### The task
Only the lines from the one containing "The predicted interface" through the one containing "Method: ML-r2SCAN; property: interfacial" should be printed, exactly as they appear below, with both ends included.

Top of Available data

Machine-learning estimates, not calculations

compound	case	method	binding energy (positive if they attract) (Fermi level at mid-gap) [eV]
wurtzite AlN	1NN complex of a single Ga atom replacing Al with one Ni atom in an interstitial position	ML-HSE06	0.12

The following values are all machine-learning estimates of the named functional's results, rather than calculations or measurements. Some random noise has been added.

Based on ML-r2SCAN, the best-site segregation energy (interface minus semiconductor interior) for the Pt interstitial at the junction of Hf5Si3 and Si (111) (remark: an idealized interface) is estimated at -2.22 eV.
The table lists the ML-r2SCAN segregation energy for Te substituting for Si at an interface site in the ErSi (CrB type)/Si (110) stack (remark: an idealized interface) as -1.8 eV.
For the interface segregation energy (referenced to the dopant inside the semiconductor, negative if the best interface site attracts it) for an extra Au atom between lattice sites at the plane of contact between Ta2Co and Si (111) (remark: an idealized interface), the ML-r2SCAN value is -2.9 eV.
The predicted interface segregation energy (lowest-energy interface site minus semiconductor bulk site) for a substitutional B atom located at the SiGe (110)/SrSi boundary (remark: an idealized interface), using ML-r2SCAN, is -0.8 eV.
The interfacial segregation energy for a single Ga atom replacing Ge at the junction of Sn (white tin) and Ge (111) (remark: an idealized interface), according to ML-r2SCAN, is -0.09 eV.
With the ML-r2SCAN functional, the solute segregation energy (energy with the dopant at its preferred interface site less that with it in the semiconductor) for interstitial Zn at the interface between ScRu (relaxed from COD 1523180) and Ge (001) (remark: an idealized interface) works out to about -2.2 eV.
[ML-r2SCAN] The dopant segregation energy (best interface site relative to the semiconductor interior, negative if the interface is preferred) for interstitial Na in the interfacial region of Sb/Si (111) (remark: an idealized interface) is -2.48 eV.
If ML-r2SCAN is used for one S atom in an interstitial position at an interface site in the Yb/SiGe (001) stack (remark: an idealized interface), the resulting segregation energy is -7.0 eV.
For a system consisting of an extra Zr atom between lattice sites at the amorphous La0.8Si0.2O1.6/Si (001) interface (remark: an idealized interface; a learned potential made the glass), the ML-r2SCAN interface segregation energy (referenced to the dopant inside the semiconductor, negative if the best interface site attracts it) is -0.41 eV.
Method: ML-r2SCAN; property: interfacial segregation energy; structure: Te on the Si sublattice sitting between the amorphous Y2O3 film and the Si (001) surface (remark: an idealized interface; a learned potential made the glass); value: -0.23 eV.
The ML-r2SCAN value of the segregation energy (dopant energy at the best interface site minus that inside the semiconductor) for the W interstitial at the Si (110) face beneath a layer of Cr3Si (A15) (remark: an idealized interface) is -2.89 eV.
Question: For Mn at an interstitial site at the interface of Ge (001) with an overlayer of TiSi2 (remark: an idealized interface), what is the dopant segregation energy (best interface site relative to the semiconductor interior, negative if the interface is preferred) in ML-r2SCAN? Answer: about -2.8 eV.
ML-r2SCAN puts the dopant segregation energy (positive if the dopant prefers the semiconductor interior to every interface site) for Bi at a site normally held by Si at the plane of contact between Sc3Si5 and SiGe (110) (remark: an idealized interface) at -1.8 eV.
The value we adopt for the ML-r2SCAN segregation energy per dopant atom of the S_Ge substitutional defect at the buried interface of Mo2N (relaxed from COD 1541975)-covered Ge (001) (remark: an idealized interface) is about -1.9 eV.
For substitutional C on the Si site at the boundary between Si (110) and a film of ScGa3 (relaxed from COD 1523115) (remark: an idealized interface), the interfacial segregation energy at the ML-r2SCAN level of theory is about -1.2 eV.
Surrogate-model predictions

With surrogate hybrid DFT (HSE06), we obtain for a substitutional Ag impurity at the Hf site next to a substitutional P impurity at the O site in polar orthorhombic HfO2 (Pca21, #29) (remark: shallow levels aren't counted) a (+2/+4) CTL above the VBM of 1.75 eV.

With estimated hybrid DFT (HSE06), we obtain for Cl at an interstitial site next to N at an interstitial site in 4H-SiC (P63mc, #186) (remark: shallow levels aren't counted) a (+1/+2) CTL above the VBM of 0.76 eV.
Estimated by a model fitted to DFT

crystal, symmetry, case, theory, migration barrier [eV]
HfO2 (hafnium oxide), P2_1/c, "vacancy-assisted diffusion of substitutional As on O sites, monoclinic, q=-1", surrogate DFT (r2SCAN), 3.23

Bottom of Available data

### Response for this exercise
The predicted interface segregation energy (lowest-energy interface site minus semiconductor bulk site) for a substitutional B atom located at the SiGe (110)/SrSi boundary (remark: an idealized interface), using ML-r2SCAN, is -0.8 eV.
The interfacial segregation energy for a single Ga atom replacing Ge at the junction of Sn (white tin) and Ge (111) (remark: an idealized interface), according to ML-r2SCAN, is -0.09 eV.
With the ML-r2SCAN functional, the solute segregation energy (energy with the dopant at its preferred interface site less that with it in the semiconductor) for interstitial Zn at the interface between ScRu (relaxed from COD 1523180) and Ge (001) (remark: an idealized interface) works out to about -2.2 eV.
[ML-r2SCAN] The dopant segregation energy (best interface site relative to the semiconductor interior, negative if the interface is preferred) for interstitial Na in the interfacial region of Sb/Si (111) (remark: an idealized interface) is -2.48 eV.
If ML-r2SCAN is used for one S atom in an interstitial position at an interface site in the Yb/SiGe (001) stack (remark: an idealized interface), the resulting segregation energy is -7.0 eV.
For a system consisting of an extra Zr atom between lattice sites at the amorphous La0.8Si0.2O1.6/Si (001) interface (remark: an idealized interface; a learned potential made the glass), the ML-r2SCAN interface segregation energy (referenced to the dopant inside the semiconductor, negative if the best interface site attracts it) is -0.41 eV.
Method: ML-r2SCAN; property: interfacial segregation energy; structure: Te on the Si sublattice sitting between the amorphous Y2O3 film and the Si (001) surface (remark: an idealized interface; a learned potential made the glass); value: -0.23 eV.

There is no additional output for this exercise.